▸ **ACTION ITEM**
From the data underneath, reproduce exactly the stretch that begins at the line with "hexagonal AgLa3SiS7 &" and ends after the line with "W2SeS3 & Pm".

[Collected data entries]
crystal & symmetry & case & theory & remark & result \\
\hline
trigonal LaNa3Sb2 & P-3m1, No. 164 & antisite Na on the La sublattice (Na_La), defect formation energy minimized over growth conditions & ML-r2SCAN with HSE06 band edges & further charges may be stable & defect formation energy at mid-gap 0.51 eV \\
triclinic Ge3Si13 & P1, No. 1 & Zn substituting for Ge (Zn_Ge) & an ML model of the study of a defect (r2SCAN, against HSE06's band edges) & further charges may be stable & defect formation energy (DFE) with EF at the center of the band gap, under defect-favoring growth conditions 1.52 eV \\
tetragonal Hf3ZrPb4O12 & I4mm, No. 107 & O monovacancy (V_O), defect formation energy minimized over growth conditions & ML-r2SCAN with HSE06 band edges & further charges may be stable & defect formation energy at mid-gap 0.54 eV \\
monoclinic HfTl2S3 & P21/m, No. 11 & antisite Tl on the S sublattice (Tl_S), defect formation energy minimized over growth conditions & ML-r2SCAN+rVV10 with HSE06 band edges & further charges may be stable & defect formation energy at mid-gap 2.12 eV \\
monoclinic Al2Te5 & Cc, No. 9 & Al monovacancy (V_Al), defect formation energy minimized over growth conditions & ML-r2SCAN+rVV10 with HSE06 band edges & further charges may be stable & defect formation energy at mid-gap 0.74 eV \\
cubic Be3HgS4 & P-43m, No. 215 & S monovacancy (V_S), defect formation energy minimized over growth conditions & ML-r2SCAN+rVV10 with HSE06 band edges & further charges may be stable & defect formation energy at mid-gap 1.84 eV \\
MgGeO3 & Pbca & interstitial H, in the growth that favours it most & ML-r2SCAN with HSE06 band edges & further charges may be stable & defect formation energy at mid-gap 0.25 eV \\
tetragonal rubidium tetrachlorocadmate & I4/mmm, No. 139 & Na substituting for Cd (Na_Cd), defect formation energy minimized over growth conditions & ML-r2SCAN+rVV10 with HSE06 band edges & further charges may be stable & defect formation energy at mid-gap 0.04 eV \\
trigonal molybdenum sulfide selenide & P-3m1, No. 164 & C substituting for S (C_S) & an ML model of the study of a defect (r2SCAN+rVV10, against HSE06's band edges) & further charges may be stable & defect formation energy (DFE) with EF at the center of the band gap, under defect-favoring growth conditions 2.62 eV \\
HfNI & P4/nmm & interstitial I, in the growth that favours it most & ML-r2SCAN+rVV10 with HSE06 band edges & further charges may be stable & defect formation energy at mid-gap 4.40 eV \\
orthorhombic gadolinium orthogallate & Pba2, No. 32 & Ga interstitial (Ga_i), defect formation energy minimized over growth conditions & ML-r2SCAN with HSE06 band edges & further charges may be stable & defect formation energy at mid-gap 3.32 eV \\
monoclinic Y4Rb3KSb2Te3O9 & Cm, No. 8 & In substituting for Rb (In_Rb), defect formation energy minimized over growth conditions & ML-r2SCAN with HSE06 band edges & further charges may be stable & defect formation energy at mid-gap 1.71 eV \\
trigonal Mo2Se3S & P3m1, No. 156 & Nb substituting for Mo (Nb_Mo), defect formation energy minimized over growth conditions & ML-r2SCAN+rVV10 with HSE06 band edges & further charges may be stable & defect formation energy at mid-gap -0.32 eV \\
AsS2 & P21 & F on S's site, in the growth that favours it most & ML-r2SCAN+rVV10 with HSE06 band edges & further charges may be stable & defect formation energy at mid-gap 1.03 eV \\
monoclinic Bi4MnAs2Se10 & P21/m, No. 11 & Se monovacancy (V_Se), defect formation energy minimized over growth conditions & ML-r2SCAN+rVV10 with HSE06 band edges & further charges may be stable & defect formation energy at mid-gap 0.82 eV \\
Mg3Lu14O24 & Cm & Sc on Mg's site, in the growth that favours it most & ML-r2SCAN with HSE06 band edges & further charges may be stable & defect formation energy at mid-gap -1.40 eV \\
monoclinic Pt2BaP3 & P21/c, No. 14 & C substituting for P (C_P), defect formation energy minimized over growth conditions & ML-r2SCAN with HSE06 band edges & further charges may be stable & defect formation energy at mid-gap 2.11 eV \\
monoclinic CdAg2GeSe2S2 & C2, No. 5 & Cd monovacancy (V_Cd), defect formation energy minimized over growth conditions & ML-r2SCAN with HSE06 band edges & further charges may be stable & defect formation energy at mid-gap 1.12 eV \\
rhombohedral GaBSb2 & R3m, No. 160 & As substituting for Sb (As_Sb), defect formation energy minimized over growth conditions & ML-r2SCAN+rVV10 with HSE06 band edges & further charges may be stable & defect formation energy at mid-gap 0.06 eV \\
orthorhombic boron & Pnnm, No. 58 & Pd substitutional (Pd_B), defect formation energy minimized over growth conditions & ML-r2SCAN with HSE06 band edges & further charges may be stable & defect formation energy at mid-gap 3.32 eV \\
triclinic ScBi6La17O36 & P1, No. 1 & Pb substituting for Bi (Pb_Bi) & an ML model of the study of a defect (r2SCAN+rVV10, against HSE06's band edges, with one trapped carrier's self-interaction removed) & further charges may be stable & defect formation energy (DFE) with EF at the center of the band gap, under defect-favoring growth conditions -0.31 eV \\
tetragonal scandium tantalate & P-421m, No. 113 & Hf substituting for O (Hf_O) & an ML model of the study of a defect (r2SCAN, against HSE06's band edges) & further charges may be stable & defect formation energy (DFE) with EF at the center of the band gap, under defect-favoring growth conditions 0.23 eV \\
hexagonal AgLa3SiS7 & P63, No. 173 & Cl substituting for S (Cl_S), defect formation energy minimized over growth conditions & ML-r2SCAN with HSE06 band edges & further charges may be stable & defect formation energy at mid-gap 0.42 eV \\
rhombohedral BiLaO3 & R3c, No. 161 & Cs substituting for La (Cs_La), defect formation energy minimized over growth conditions & ML-r2SCAN with HSE06 band edges & further charges may be stable & defect formation energy at mid-gap 0.43 eV \\
W2SeS3 & Pm & interstitial Sr, in the growth that favours it most & ML-r2SCAN+rVV10 with HSE06 band edges & further charges may be stable & defect formation energy at mid-gap 4.87 eV \\
rhombohedral germanium telluride & R3m, No. 160 & As substituting for Te (As_Te), defect formation energy minimized over growth conditions & ML-r2SCAN+rVV10 with HSE06 band edges & further charges may be stable & defect formation energy at mid-gap 0.01 eV \\
CsIrZnH6 & P312 & Ir vacancy, in the growth that favours it most & ML-r2SCAN with HSE06 band edges & further charges may be stable & defect formation energy at mid-gap 2.87 eV \\
cubic TiRaO3 & Pm-3m, No. 221 & interstitial B atom (B_i) & an ML model of the study of a defect (r2SCAN, against HSE06's band edges) & further charges may be stable & defect formation energy (DFE) with EF at the center of the band gap, under defect-favoring growth conditions -1.25 eV \\
In3GaO6 & R-3 & interstitial Ga, in the growth that favours it most & ML-r2SCAN with HSE06 band edges & further charges may be stable & defect formation energy at mid-gap -0.76 eV \\
Cu4CrTaO8 & Cmmm & N on O's site, in the growth that favours it most & ML-r2SCAN with HSE06 band edges & further charges may be stable & defect formation energy at mid-gap 3.13 eV \\
monoclinic ScSbSe3 & P21/m, No. 11 & antisite Sb on the Se sublattice (Sb_Se), defect formation energy minimized over growth conditions & ML-r2SCAN+rVV10 with HSE06 band edges & further charges may be stable & defect formation energy at mid-gap 0.65 eV \\
orthorhombic MoWSe4 & Cmm2, No. 35 & W monovacancy (V_W), defect formation energy minimized over growth conditions & ML-r2SCAN+rVV10 with HSE06 band edges & further charges may be stable & defect formation energy at mid-gap 3.22 eV \\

▸ **RESPONSE BELOW**
hexagonal AgLa3SiS7 & P63, No. 173 & Cl substituting for S (Cl_S), defect formation energy minimized over growth conditions & ML-r2SCAN with HSE06 band edges & further charges may be stable & defect formation energy at mid-gap 0.42 eV \\
rhombohedral BiLaO3 & R3c, No. 161 & Cs substituting for La (Cs_La), defect formation energy minimized over growth conditions & ML-r2SCAN with HSE06 band edges & further charges may be stable & defect formation energy at mid-gap 0.43 eV \\
W2SeS3 & Pm & interstitial Sr, in the growth that favours it most & ML-r2SCAN+rVV10 with HSE06 band edges & further charges may be stable & defect formation energy at mid-gap 4.87 eV \\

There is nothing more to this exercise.